Requirement → When the line containing "Calculations on NaPb2CrCl8" is reached, include it and end there; set down verbatim every line before it, starting at the top of the records.

(Collected data)
DFT results

At the HSE06+D3 level, cubic perovskite BaZrO₃ shows a magnetic moment per atom of 0.0 Bohr magnetons per atom. At the DFT (PBEsol) level, K₃Ni₂P₂ (C2/m) shows a mean atomic volume of 23 A^3/atom. At the r²SCAN+rVV10 level, YCCl (P21/c) shows a formation enthalpy of -1.5 eV atom⁻¹. At the DFT (r2SCAN) level, MnPdCuSn (R3̄m) shows a magnetic moment per atom of 1.1 Bohr magnetons per atom.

With r2SCAN meta-GGA, we obtain for Rb2Np2O7 (space group Imma) a splitting between the top valence band and the next same-spin band of 0.00 eV and an energy offset to the valence-band maximum of the other spin channel of 0.14 eV.
Calculations on NaPb2CrCl8 (space group P2/m) with r2SCAN+U+rVV10 yield a ΔEf of -1.44 eV per atom.
With r2SCAN meta-GGA, we obtain for Co2Ga (space group I4/mmm) an intraband plasma frequency of 6.77 eV, an RMS Fermi velocity of 5.52 ×10⁵ m/s, an interconnect figure of merit ρλ of 8.49 ×10⁻¹⁶ Ω m², a lowest Drude plasma frequency of 6.69 eV, a highest plasma frequency ωp in any direction of 6.93 eV and an electrical resistivity times electron mean free path (ρ·λ) for transport along the best axis of 7.90 ×10⁻¹⁶ Ω m².
Calculations on Ca2RhP (space group Amm2) with r2SCAN meta-GGA yield a Rh–P nearest-neighbor distance of 2.32 angstrom, a Ca–P nearest-neighbor distance of 2.83 angstrom and a Ca–Rh nearest-neighbor distance of 2.83 angstrom.
With r2SCAN with spin–orbit coupling, we obtain for C4H13Na5O16P2 (space group C2/c) a valence-band spin-splitting energy of 0.00 meV, a spin-splitting coefficient αVB of 0.00 eV Å, an energy separation of the spin-split conduction bands of 0.00 meV and a SOC-induced spin-splitting parameter α (conduction band) of 0.00 eV Å.
With r2SCAN meta-GGA, we obtain for TiNb2Pt (space group P4_2/mmc) a Bader partial charge averaged over Ti sites of 1.07 e, a Bader partial charge averaged over Nb sites of 0.63 e and a Bader partial charge averaged over Pt sites of -2.33 e.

Solution →
DFT results

At the HSE06+D3 level, cubic perovskite BaZrO₃ shows a magnetic moment per atom of 0.0 Bohr magnetons per atom. At the DFT (PBEsol) level, K₃Ni₂P₂ (C2/m) shows a mean atomic volume of 23 A^3/atom. At the r²SCAN+rVV10 level, YCCl (P21/c) shows a formation enthalpy of -1.5 eV atom⁻¹. At the DFT (r2SCAN) level, MnPdCuSn (R3̄m) shows a magnetic moment per atom of 1.1 Bohr magnetons per atom.

With r2SCAN meta-GGA, we obtain for Rb2Np2O7 (space group Imma) a splitting between the top valence band and the next same-spin band of 0.00 eV and an energy offset to the valence-band maximum of the other spin channel of 0.14 eV.
Calculations on NaPb2CrCl8 (space group P2/m) with r2SCAN+U+rVV10 yield a ΔEf of -1.44 eV per atom.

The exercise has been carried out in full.